What this task involves
This exercise asks for every line of the material that contains the word "hexagonal".
(Provided records begins)
Computed values

crystal	space group	system	theory	remark	result	expt.
triclinic ordered MgGa₀.₅Al₁.₅O₄	P1, No. 1	-	r2SCAN meta-GGA	-	calculated largest energy gap near the Fermi level 4.205 eV; calculated E_LUMO − E_HOMO 4.205 eV	-
(100) tetragonal NiAgSrAs₂ surface	I4̄m2, No. 119	thickness t = 6.4 Å	GGA-PBEsol	-	mean nearest-neighbour distance 2.581 Å; vertical distance between the film's topmost and bottommost nuclei 4.799 Å; closest atom–atom distance 2.362 Å	-
monoclinic Sn₂TiO₆	C2, No. 5	-	GGA-PBE	doubtful: it includes the strain energy of another functional's geometry	formation energy per atom -1.98 eV/atom	-
monoclinic ordered Al₀.₁₂₅Ga₀.₈₇₅P₀.₈₇₅Sb₀.₁₂₅	Cm, No. 8	-	PBE+D3(BJ)	-	electron effective mass m* 0.16 m_e	-
scheelite zirconium orthogermanate	-	-	PBE0@PBE	-	calculated smallest direct gap 6.883 eV	-
InGaS3	R32	-	GGA-PBEsol	-	lattice parameter along the a axis 6.367 Å; unit cell dimension c 17.06 Å	-
rhombohedral ordered Sn₀.₅Ge₀.₅S₀.₅Se₀.₅	R3m, No. 160	neutral missing Ge atom, supercell size: 28 atoms, reference: pure elements	SevenNet-l3i5 (machine-learned potential)	-	E_f 0.06 eV	-
PtCoO2	R-3m	(11-20) surface, 4.2 Å film	r²SCAN+rVV10	doubtful: it includes the strain energy of another functional's geometry	surface energy σ 2.38 J/m^2	-
InAlN2	P3m1	neutral N interstitial, 36-atom cell	GGA-PBEsol	-	total magnetic moment per cell 1 μB; maximum atom-resolved spin moment 0.278 μB	-
TiTaC2	P4/mmm	(110) surface, 6.6 Å film	r2SCAN meta-GGA	-	WF 3.61 eV	-
hexagonal ReTiSi	P6̄2m, No. 189	-	GGA-PBE	-	average volume per atom 14.5 Å^3/atom	-
(110) zinc-blende Sn₀.₅Ge₀.₅ surface	-	4.4 Å slab, dangling bonds saturated with H	GGA-PBEsol	doubtful: it includes the strain energy of another functional's geometry	E_surf with the bulk solid and H₂ molecules as reference states 0.397 J/m^2	-
hexagonal Co₆WTa	P6̄m2, No. 187	-	SevenNet-l3i5 (machine-learned potential)	-	formation energy per atom -0.23 eV/atom	-
(010) orthorhombic stannous sulfide surface	Pnma, No. 62	thickness t = 6.0 Å	GGA-PBEsol	-	conduction band minimum below the vacuum level 4.28 eV	SnS (Pnma): electron affinity 3.65 eV (single crystal, 300 K, XPS and IPES)
trigonal CoFeMn	P3m1, No. 156	-	GGA-PBEsol	doubtful	average volume per atom 10.1 Å^3/atom	-
diantimony tritelluride	-	neutral missing Te atom (3-fold site) in a sheet, biaxial ε∥ = -2%, cell size 45 atoms, Sb-rich chemical potentials	PW91	doubtful: it includes the strain energy of another functional's geometry	E_f 1.07 eV	-
monoclinic ordered In₀.₅Ga₀.₂₅Al₀.₂₅As	Cm, No. 8	-	GGA-PBEsol	-	average volume per atom 25.4 Å^3/atom	-
ScAlN2	C2/m	Si substituting for Al (site 2 of 2), 1 in 6	GGA-PBEsol	-	calculated largest energy gap near the Fermi level 1.058 eV; calculated E_LUMO − E_HOMO 0.000 eV	-
(010) monoclinic InSbTe₃ surface	Cc, No. 9	thickness t = 8.2 Å	GGA-PBE	-	calculated band-gap energy 0.94 eV	-
orthorhombic NbTiGe₄	F222, No. 22	neutral interstitial O atom, 36 atoms per supercell	GGA-PBEsol	-	mean density of states in a window of roughly ±0.4 eV centred on EF 0.373 states/eV per atom	-
trigonal TaHf₂C₃	P3̄m1, No. 164	-	GGA-PBEsol	-	elastic modulus C33 540.8 GPa; elastic modulus C44 235.1 GPa; ν (Hill average) 0.199; polycrystalline longitudinal sound velocity 6.505 km/s; isotropic aggregate VS 3.989 km/s; Debye temperature from elastic constants 576.8 K	-
tetragonal NbZrCN	P4/mmm, No. 123	-	PET-OMat-S (machine-learned potential)	-	formation energy per atom -1.02 eV/atom	-
ferroelectric lithium metaniobate	-	-	GGA-PBEsol	-	calculated band-gap energy 3.49 eV	band gap 4.2 eV (trigonal, single crystal)
demicheleite-(I) (bismuth thioiodide)	Pnma, No. 62	(010) slab, thickness t = 8.3 Å	HSE06@PBE	-	ionization potential 6.64 eV	BiSI (Pnma): ionisation energy 6.1 eV (approximate; BiOI contamination observed on sample surface)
(Provided records ends)
Exercise solution
hexagonal ReTiSi	P6̄2m, No. 189	-	GGA-PBE	-	average volume per atom 14.5 Å^3/atom	-
hexagonal Co₆WTa	P6̄m2, No. 187	-	SevenNet-l3i5 (machine-learned potential)	-	formation energy per atom -0.23 eV/atom	-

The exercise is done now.